Write the listing out again, all of it, word for word.

::::::::::

O 12.148 1.11 9.55
O 8.206 6.921 9.572
O 6.357 9.239 9.638
O 8.873 10.744 9.621
In 0.088 12.503 9.788
O 12.101 4.603 9.994
Ga 10.425 1.29 10.117
O 3.057 4.771 10.128
O 11.648 11.12 10.078
In 7.526 0.641 10.215
In 4.769 3.6 10.232
Ga 0.018 6.132 10.318
O 1.567 7.485 10.258
In 8.456 8.825 10.341
O 1.184 10.784 10.269
O 11.971 7.475 10.436
O 3.928 8.895 10.399
In 13.113 9.212 10.394
O 1.381 2.863 10.534
Ga 10.284 4.579 10.557
O 8.369 4.279 10.654
Ga 7.034 5.916 10.725
O 6.493 12.156 10.69
O 10.724 2.776 11.238
In 3.31 6.886 11.232
O 9.675 13.195 11.154
In 12.766 2.52 11.336
Ga 5.613 8.938 11.404
In 2.905 10.587 11.35
O 5.479 7.003 11.537
O 3.701 12.521 11.464
In 2.397 0.903 11.591
O 6.107 4.363 11.605
Ga 2.231 4.045 11.807
O 0.896 5.465 11.807
O 9.981 9.102 11.759
O 3.733 2.543 11.884
O 10.458 5.861 11.891
In 10.308 11.22 11.928
O 7.542 1.616 11.99
O 0.312 0.586 12.056
O 7.316 9.093 12.107
Ga 5.368 12.079 12.136
Ga 11.231 7.686 12.209
Ga 7.589 3.412 12.28
O 12.645 8.96 12.498
O 4.838 10.302 12.48
O 3.516 5.238 12.691
O 7.715 6.107 12.731
In 9.207 0.971 13.136
O 0.874 3.393 13.168
O 1.988 10.678 13.209

A periodic cell (Ga36HIn36O108, charge -1), relaxed in r2SCAN:
181
Lattice="13.2129 0 0 0 13.2129 0 0 0 13.2129" pbc="T T T"
O 1.979 10.864 0.042
O 11.973 11.598 0.032
In 5.752 5.576 0.134
O 1.226 3.426 0.186
O 9.009 12.064 0.203
O 5.766 0.039 0.29
O 9.014 3.29 0.285
Ga 0.24 4.982 0.409
In 8.234 8.186 0.376
Ga 12.699 0.068 0.49
O 2.845 0.878 0.639
O 11.145 1.156 0.615
In 4.742 2.007 0.607
In 9.736 5.282 0.553
O 6.322 3.494 0.717
O 10.318 7.39 0.756
In 0.074 10.152 0.887
Ga 3.008 6.37 0.983
O 11.809 4.633 1.118
In 3.259 9.604 1.155
O 1.357 5.915 1.613
Ga 2.439 12.568 1.649
O 3.665 3.468 1.772
O 9.135 9.591 1.755
O 0.582 12.249 1.839
Ga 6.681 0.051 1.886
O 8.248 1.14 1.926
In 11.615 2.748 1.869
O 4.662 6.114 1.88
Ga 9.029 11.409 1.903
O 0.036 1.49 2.011
In 1.889 2.458 2.008
O 7.226 7.295 2.005
O 3.808 11.453 2.156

::::::::::

ANSWER BELOW:
O 12.148 1.11 9.55
O 8.206 6.921 9.572
O 6.357 9.239 9.638
O 8.873 10.744 9.621
In 0.088 12.503 9.788
O 12.101 4.603 9.994
Ga 10.425 1.29 10.117
O 3.057 4.771 10.128
O 11.648 11.12 10.078
In 7.526 0.641 10.215
In 4.769 3.6 10.232
Ga 0.018 6.132 10.318
O 1.567 7.485 10.258
In 8.456 8.825 10.341
O 1.184 10.784 10.269
O 11.971 7.475 10.436
O 3.928 8.895 10.399
In 13.113 9.212 10.394
O 1.381 2.863 10.534
Ga 10.284 4.579 10.557
O 8.369 4.279 10.654
Ga 7.034 5.916 10.725
O 6.493 12.156 10.69
O 10.724 2.776 11.238
In 3.31 6.886 11.232
O 9.675 13.195 11.154
In 12.766 2.52 11.336
Ga 5.613 8.938 11.404
In 2.905 10.587 11.35
O 5.479 7.003 11.537
O 3.701 12.521 11.464
In 2.397 0.903 11.591
O 6.107 4.363 11.605
Ga 2.231 4.045 11.807
O 0.896 5.465 11.807
O 9.981 9.102 11.759
O 3.733 2.543 11.884
O 10.458 5.861 11.891
In 10.308 11.22 11.928
O 7.542 1.616 11.99
O 0.312 0.586 12.056
O 7.316 9.093 12.107
Ga 5.368 12.079 12.136
Ga 11.231 7.686 12.209
Ga 7.589 3.412 12.28
O 12.645 8.96 12.498
O 4.838 10.302 12.48
O 3.516 5.238 12.691
O 7.715 6.107 12.731
In 9.207 0.971 13.136
O 0.874 3.393 13.168
O 1.988 10.678 13.209

A periodic cell (Ga36HIn36O108, charge -1), relaxed in r2SCAN:
181
Lattice="13.2129 0 0 0 13.2129 0 0 0 13.2129" pbc="T T T"
O 1.979 10.864 0.042
O 11.973 11.598 0.032
In 5.752 5.576 0.134
O 1.226 3.426 0.186
O 9.009 12.064 0.203
O 5.766 0.039 0.29
O 9.014 3.29 0.285
Ga 0.24 4.982 0.409
In 8.234 8.186 0.376
Ga 12.699 0.068 0.49
O 2.845 0.878 0.639
O 11.145 1.156 0.615
In 4.742 2.007 0.607
In 9.736 5.282 0.553
O 6.322 3.494 0.717
O 10.318 7.39 0.756
In 0.074 10.152 0.887
Ga 3.008 6.37 0.983
O 11.809 4.633 1.118
In 3.259 9.604 1.155
O 1.357 5.915 1.613
Ga 2.439 12.568 1.649
O 3.665 3.468 1.772
O 9.135 9.591 1.755
O 0.582 12.249 1.839
Ga 6.681 0.051 1.886
O 8.248 1.14 1.926
In 11.615 2.748 1.869
O 4.662 6.114 1.88
Ga 9.029 11.409 1.903
O 0.036 1.49 2.011
In 1.889 2.458 2.008
O 7.226 7.295 2.005
O 3.808 11.453 2.156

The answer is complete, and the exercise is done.